#### What to do
Nothing is needed except the lines below that run from the one with "# Estimates from" through the one with "stable | 0.7 |", repeated exactly.

#### Data for this exercise
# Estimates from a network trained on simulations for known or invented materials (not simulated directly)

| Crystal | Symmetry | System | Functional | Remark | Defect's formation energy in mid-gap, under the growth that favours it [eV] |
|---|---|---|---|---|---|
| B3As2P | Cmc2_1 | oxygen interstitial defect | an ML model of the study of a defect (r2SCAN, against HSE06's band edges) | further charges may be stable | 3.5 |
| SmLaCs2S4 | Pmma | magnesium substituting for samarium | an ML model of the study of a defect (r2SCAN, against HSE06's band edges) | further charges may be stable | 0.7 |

---

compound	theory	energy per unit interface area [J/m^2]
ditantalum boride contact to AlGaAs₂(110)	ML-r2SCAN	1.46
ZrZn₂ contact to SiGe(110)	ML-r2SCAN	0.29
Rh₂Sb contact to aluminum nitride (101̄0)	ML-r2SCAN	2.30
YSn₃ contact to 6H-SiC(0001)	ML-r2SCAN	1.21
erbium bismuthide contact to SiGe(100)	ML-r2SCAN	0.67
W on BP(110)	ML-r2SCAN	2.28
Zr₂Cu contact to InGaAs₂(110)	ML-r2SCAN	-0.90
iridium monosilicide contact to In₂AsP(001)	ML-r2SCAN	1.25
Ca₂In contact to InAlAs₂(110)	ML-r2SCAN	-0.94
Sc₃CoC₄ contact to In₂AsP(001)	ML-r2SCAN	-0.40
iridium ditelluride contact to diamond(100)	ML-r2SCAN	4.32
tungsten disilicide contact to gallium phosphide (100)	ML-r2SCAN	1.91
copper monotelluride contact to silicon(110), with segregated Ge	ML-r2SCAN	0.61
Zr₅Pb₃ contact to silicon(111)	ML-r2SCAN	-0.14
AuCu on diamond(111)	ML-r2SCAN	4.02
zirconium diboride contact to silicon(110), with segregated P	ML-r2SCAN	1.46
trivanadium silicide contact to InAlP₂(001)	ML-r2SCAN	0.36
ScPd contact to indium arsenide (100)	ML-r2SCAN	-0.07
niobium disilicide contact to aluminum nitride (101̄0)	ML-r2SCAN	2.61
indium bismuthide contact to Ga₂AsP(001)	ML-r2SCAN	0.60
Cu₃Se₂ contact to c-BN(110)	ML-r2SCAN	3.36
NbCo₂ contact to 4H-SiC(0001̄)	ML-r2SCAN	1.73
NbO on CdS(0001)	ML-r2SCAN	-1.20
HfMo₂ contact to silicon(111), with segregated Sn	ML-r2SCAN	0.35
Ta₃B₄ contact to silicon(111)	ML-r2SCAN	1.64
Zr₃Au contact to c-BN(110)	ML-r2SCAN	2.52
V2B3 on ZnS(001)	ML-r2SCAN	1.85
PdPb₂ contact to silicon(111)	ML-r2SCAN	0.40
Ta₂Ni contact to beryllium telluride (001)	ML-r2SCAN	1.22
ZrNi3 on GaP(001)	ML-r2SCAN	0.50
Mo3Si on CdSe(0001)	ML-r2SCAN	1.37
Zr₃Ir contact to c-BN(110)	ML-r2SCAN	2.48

---

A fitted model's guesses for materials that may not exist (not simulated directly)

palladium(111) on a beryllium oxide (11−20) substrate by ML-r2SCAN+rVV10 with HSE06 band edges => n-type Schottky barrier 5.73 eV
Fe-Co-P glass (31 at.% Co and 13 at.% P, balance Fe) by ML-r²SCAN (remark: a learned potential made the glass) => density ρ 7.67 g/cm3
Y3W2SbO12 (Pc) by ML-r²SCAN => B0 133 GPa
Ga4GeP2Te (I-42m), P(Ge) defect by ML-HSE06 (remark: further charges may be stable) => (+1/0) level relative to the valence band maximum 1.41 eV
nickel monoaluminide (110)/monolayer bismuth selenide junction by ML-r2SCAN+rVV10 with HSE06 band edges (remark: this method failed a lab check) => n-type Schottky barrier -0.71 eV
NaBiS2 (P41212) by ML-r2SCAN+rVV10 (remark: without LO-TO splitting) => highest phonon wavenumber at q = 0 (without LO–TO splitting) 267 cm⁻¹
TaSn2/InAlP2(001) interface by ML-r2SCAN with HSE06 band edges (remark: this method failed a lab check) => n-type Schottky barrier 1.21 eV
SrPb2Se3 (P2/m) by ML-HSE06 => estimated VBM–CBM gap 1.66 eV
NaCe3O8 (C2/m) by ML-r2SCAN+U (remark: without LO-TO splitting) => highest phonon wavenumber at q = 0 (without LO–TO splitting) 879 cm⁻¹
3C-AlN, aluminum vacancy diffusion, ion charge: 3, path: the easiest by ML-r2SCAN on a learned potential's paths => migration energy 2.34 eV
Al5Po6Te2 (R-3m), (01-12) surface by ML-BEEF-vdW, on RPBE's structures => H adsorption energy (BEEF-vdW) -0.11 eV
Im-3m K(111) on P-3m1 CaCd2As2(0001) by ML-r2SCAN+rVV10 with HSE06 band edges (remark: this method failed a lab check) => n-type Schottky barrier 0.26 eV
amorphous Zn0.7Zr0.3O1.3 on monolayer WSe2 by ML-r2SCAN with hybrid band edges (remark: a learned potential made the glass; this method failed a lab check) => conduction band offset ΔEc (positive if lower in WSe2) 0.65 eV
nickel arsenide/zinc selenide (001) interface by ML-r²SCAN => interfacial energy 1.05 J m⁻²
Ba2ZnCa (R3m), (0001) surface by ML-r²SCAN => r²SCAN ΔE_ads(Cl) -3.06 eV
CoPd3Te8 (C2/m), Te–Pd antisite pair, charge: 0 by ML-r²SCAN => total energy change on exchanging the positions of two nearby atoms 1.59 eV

#### Exercise output
# Estimates from a network trained on simulations for known or invented materials (not simulated directly)

| Crystal | Symmetry | System | Functional | Remark | Defect's formation energy in mid-gap, under the growth that favours it [eV] |
|---|---|---|---|---|---|
| B3As2P | Cmc2_1 | oxygen interstitial defect | an ML model of the study of a defect (r2SCAN, against HSE06's band edges) | further charges may be stable | 3.5 |
| SmLaCs2S4 | Pmma | magnesium substituting for samarium | an ML model of the study of a defect (r2SCAN, against HSE06's band edges) | further charges may be stable | 0.7 |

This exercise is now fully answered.